Task to carry out =>
After finding the line with "Mo -13.529 4.717 24.216" in the entries below, retype exactly each line from there through the line with "Nb -9.887 6.006 26.441", including that final line.

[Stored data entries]
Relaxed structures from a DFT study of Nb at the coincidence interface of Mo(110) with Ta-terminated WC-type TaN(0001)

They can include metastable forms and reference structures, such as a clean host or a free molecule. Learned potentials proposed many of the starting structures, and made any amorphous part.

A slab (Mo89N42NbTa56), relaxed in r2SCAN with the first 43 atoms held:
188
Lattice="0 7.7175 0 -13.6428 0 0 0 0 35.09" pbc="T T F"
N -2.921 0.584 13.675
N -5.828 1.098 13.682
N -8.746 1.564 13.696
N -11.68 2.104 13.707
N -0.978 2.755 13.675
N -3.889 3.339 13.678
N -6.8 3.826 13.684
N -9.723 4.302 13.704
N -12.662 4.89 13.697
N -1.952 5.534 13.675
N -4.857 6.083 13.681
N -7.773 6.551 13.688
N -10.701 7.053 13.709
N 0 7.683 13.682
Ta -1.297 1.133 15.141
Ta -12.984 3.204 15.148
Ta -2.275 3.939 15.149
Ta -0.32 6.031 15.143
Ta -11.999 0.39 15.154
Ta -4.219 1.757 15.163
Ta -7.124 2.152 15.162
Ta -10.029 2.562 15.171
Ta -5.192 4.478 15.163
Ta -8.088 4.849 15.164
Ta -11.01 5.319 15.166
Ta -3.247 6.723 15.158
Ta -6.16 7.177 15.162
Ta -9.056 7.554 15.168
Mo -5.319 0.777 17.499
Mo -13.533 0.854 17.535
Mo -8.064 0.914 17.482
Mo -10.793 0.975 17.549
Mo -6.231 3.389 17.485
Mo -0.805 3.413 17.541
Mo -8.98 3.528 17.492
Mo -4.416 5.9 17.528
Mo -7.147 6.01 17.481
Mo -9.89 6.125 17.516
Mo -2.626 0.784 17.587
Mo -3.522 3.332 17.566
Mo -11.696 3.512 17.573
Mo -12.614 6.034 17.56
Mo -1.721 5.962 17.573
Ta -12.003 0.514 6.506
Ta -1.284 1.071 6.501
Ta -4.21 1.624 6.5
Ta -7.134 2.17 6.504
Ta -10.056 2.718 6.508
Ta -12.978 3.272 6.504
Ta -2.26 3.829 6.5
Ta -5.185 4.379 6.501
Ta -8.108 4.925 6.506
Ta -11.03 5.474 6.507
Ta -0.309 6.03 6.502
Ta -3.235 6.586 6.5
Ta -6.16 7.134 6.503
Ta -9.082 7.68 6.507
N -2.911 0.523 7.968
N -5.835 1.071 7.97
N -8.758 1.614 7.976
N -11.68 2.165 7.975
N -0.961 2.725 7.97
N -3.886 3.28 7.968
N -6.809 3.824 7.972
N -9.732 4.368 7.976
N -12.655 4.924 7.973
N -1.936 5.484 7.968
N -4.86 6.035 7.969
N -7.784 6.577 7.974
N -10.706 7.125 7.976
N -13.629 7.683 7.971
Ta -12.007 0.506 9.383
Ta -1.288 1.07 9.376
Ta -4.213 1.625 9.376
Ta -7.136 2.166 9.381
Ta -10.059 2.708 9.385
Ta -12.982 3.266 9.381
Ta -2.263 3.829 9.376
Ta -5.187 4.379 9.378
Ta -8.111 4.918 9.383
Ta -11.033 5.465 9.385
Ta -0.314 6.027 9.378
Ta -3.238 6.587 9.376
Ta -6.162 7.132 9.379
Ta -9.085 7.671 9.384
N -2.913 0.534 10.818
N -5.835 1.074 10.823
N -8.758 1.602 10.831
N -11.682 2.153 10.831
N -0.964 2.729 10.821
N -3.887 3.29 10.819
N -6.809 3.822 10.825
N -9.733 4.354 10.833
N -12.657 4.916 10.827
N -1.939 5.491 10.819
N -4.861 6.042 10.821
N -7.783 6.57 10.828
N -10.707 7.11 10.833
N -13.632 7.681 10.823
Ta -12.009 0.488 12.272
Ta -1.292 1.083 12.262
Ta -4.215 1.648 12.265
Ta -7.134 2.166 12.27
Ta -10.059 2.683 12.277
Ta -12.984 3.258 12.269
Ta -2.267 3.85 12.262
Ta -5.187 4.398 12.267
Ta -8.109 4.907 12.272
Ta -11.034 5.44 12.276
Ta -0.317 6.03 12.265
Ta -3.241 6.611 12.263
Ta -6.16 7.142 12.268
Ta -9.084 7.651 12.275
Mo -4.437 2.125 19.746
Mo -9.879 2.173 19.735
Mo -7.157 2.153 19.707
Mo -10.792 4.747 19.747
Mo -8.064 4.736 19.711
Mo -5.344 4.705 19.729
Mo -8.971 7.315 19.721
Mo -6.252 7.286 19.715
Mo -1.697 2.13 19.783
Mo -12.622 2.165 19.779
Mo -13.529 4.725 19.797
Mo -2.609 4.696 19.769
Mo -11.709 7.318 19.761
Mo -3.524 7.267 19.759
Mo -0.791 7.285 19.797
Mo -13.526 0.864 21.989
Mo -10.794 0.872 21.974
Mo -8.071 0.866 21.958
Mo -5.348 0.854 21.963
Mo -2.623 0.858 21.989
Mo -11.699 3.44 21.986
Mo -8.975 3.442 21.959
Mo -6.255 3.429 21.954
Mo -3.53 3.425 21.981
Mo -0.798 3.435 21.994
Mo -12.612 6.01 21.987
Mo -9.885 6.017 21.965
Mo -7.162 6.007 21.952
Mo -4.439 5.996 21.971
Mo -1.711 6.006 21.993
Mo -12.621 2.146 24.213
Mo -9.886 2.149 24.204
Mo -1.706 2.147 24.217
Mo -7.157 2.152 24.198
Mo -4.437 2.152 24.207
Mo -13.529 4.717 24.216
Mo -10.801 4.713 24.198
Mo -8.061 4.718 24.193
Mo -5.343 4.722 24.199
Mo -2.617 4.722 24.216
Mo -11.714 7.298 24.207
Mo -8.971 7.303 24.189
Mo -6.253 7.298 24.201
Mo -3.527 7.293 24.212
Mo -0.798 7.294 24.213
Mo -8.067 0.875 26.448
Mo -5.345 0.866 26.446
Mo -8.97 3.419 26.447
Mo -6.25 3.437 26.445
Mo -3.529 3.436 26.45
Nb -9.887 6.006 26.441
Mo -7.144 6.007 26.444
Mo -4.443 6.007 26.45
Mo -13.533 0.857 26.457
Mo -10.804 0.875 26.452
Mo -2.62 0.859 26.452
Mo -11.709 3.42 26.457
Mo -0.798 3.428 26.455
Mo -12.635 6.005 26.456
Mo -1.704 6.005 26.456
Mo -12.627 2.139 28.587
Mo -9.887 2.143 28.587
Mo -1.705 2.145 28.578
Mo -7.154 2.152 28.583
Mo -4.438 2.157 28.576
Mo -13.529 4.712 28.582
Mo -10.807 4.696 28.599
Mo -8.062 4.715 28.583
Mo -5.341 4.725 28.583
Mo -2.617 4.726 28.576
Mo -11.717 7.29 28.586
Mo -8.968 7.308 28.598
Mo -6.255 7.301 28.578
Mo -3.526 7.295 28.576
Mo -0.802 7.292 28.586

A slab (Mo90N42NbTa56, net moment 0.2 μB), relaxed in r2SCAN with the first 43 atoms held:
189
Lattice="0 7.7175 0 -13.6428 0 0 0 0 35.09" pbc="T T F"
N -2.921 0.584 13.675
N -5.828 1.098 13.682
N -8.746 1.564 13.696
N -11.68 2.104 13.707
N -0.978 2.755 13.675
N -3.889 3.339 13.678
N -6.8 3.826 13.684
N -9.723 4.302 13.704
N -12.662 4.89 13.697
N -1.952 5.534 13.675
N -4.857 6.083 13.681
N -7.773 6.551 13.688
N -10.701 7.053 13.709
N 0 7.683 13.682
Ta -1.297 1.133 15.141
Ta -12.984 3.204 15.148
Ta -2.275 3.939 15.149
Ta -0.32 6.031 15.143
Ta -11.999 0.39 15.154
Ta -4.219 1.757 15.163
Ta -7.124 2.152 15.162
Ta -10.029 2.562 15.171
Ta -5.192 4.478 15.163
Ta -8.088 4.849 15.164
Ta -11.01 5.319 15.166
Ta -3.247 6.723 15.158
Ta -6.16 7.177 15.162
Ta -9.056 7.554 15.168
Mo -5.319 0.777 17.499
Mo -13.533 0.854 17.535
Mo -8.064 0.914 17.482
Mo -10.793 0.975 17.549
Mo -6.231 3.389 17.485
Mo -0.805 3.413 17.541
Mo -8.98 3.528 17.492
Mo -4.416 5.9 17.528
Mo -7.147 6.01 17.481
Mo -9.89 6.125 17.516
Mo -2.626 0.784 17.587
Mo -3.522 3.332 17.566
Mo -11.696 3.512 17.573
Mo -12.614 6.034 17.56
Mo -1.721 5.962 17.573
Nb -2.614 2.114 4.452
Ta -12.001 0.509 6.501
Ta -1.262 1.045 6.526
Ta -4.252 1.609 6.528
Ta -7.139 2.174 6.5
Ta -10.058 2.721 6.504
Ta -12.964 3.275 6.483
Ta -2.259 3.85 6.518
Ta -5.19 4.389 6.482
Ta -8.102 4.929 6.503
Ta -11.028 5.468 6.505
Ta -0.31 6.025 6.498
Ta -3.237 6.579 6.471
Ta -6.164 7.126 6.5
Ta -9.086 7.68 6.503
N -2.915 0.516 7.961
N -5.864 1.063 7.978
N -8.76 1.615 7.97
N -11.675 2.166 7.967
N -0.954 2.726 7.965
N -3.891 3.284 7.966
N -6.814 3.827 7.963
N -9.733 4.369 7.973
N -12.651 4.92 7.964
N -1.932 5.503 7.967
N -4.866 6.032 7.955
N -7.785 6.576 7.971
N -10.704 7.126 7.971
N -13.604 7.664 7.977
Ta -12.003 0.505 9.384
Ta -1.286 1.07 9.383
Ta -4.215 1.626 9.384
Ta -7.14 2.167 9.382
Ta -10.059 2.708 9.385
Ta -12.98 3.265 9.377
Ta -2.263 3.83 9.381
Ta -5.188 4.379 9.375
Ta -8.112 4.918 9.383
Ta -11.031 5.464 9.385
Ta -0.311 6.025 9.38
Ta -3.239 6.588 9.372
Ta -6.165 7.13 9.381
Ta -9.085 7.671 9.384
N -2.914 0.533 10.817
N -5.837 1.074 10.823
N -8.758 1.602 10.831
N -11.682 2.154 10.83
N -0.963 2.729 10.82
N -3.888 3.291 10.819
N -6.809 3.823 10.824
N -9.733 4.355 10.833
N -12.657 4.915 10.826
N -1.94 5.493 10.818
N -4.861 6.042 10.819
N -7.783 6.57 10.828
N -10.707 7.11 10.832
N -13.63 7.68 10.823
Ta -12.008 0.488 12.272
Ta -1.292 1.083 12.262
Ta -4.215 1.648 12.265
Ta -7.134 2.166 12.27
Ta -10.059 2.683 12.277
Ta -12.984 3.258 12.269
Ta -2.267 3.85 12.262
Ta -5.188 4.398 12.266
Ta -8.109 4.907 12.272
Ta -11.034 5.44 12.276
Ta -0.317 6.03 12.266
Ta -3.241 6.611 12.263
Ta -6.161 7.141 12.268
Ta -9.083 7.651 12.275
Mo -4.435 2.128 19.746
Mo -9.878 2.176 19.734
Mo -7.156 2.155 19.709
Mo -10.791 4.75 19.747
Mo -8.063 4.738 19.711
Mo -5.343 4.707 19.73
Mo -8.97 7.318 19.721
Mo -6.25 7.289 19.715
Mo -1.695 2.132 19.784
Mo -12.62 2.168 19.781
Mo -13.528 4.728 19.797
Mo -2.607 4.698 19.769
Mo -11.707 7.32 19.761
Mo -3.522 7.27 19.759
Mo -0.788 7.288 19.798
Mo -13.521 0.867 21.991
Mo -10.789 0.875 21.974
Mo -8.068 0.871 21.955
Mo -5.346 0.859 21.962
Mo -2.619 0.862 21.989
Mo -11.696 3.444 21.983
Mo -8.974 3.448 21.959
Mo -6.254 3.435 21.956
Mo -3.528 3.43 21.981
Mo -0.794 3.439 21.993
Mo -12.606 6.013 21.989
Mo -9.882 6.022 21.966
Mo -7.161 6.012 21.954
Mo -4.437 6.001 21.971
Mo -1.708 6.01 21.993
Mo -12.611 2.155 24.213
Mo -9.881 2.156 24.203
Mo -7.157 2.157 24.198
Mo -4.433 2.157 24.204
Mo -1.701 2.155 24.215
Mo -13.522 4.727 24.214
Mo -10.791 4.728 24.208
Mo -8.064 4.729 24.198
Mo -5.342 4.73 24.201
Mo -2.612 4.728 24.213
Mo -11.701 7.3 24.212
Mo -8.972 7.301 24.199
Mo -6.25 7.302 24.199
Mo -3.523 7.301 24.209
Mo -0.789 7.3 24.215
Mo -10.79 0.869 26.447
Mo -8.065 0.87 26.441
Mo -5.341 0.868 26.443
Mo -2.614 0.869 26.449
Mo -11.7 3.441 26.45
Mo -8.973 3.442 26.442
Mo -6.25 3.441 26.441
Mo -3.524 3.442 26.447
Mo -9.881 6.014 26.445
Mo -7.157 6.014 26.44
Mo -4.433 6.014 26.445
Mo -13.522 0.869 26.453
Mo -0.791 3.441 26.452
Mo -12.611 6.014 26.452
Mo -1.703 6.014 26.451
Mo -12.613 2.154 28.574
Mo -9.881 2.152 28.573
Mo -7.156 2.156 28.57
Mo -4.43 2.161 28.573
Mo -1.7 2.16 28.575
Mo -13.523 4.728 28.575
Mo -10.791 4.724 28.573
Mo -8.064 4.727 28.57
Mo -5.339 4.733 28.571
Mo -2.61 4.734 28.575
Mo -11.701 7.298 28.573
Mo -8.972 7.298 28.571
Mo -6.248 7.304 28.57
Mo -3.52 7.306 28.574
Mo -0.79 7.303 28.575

Task solution =>
Mo -13.529 4.717 24.216
Mo -10.801 4.713 24.198
Mo -8.061 4.718 24.193
Mo -5.343 4.722 24.199
Mo -2.617 4.722 24.216
Mo -11.714 7.298 24.207
Mo -8.971 7.303 24.189
Mo -6.253 7.298 24.201
Mo -3.527 7.293 24.212
Mo -0.798 7.294 24.213
Mo -8.067 0.875 26.448
Mo -5.345 0.866 26.446
Mo -8.97 3.419 26.447
Mo -6.25 3.437 26.445
Mo -3.529 3.436 26.45
Nb -9.887 6.006 26.441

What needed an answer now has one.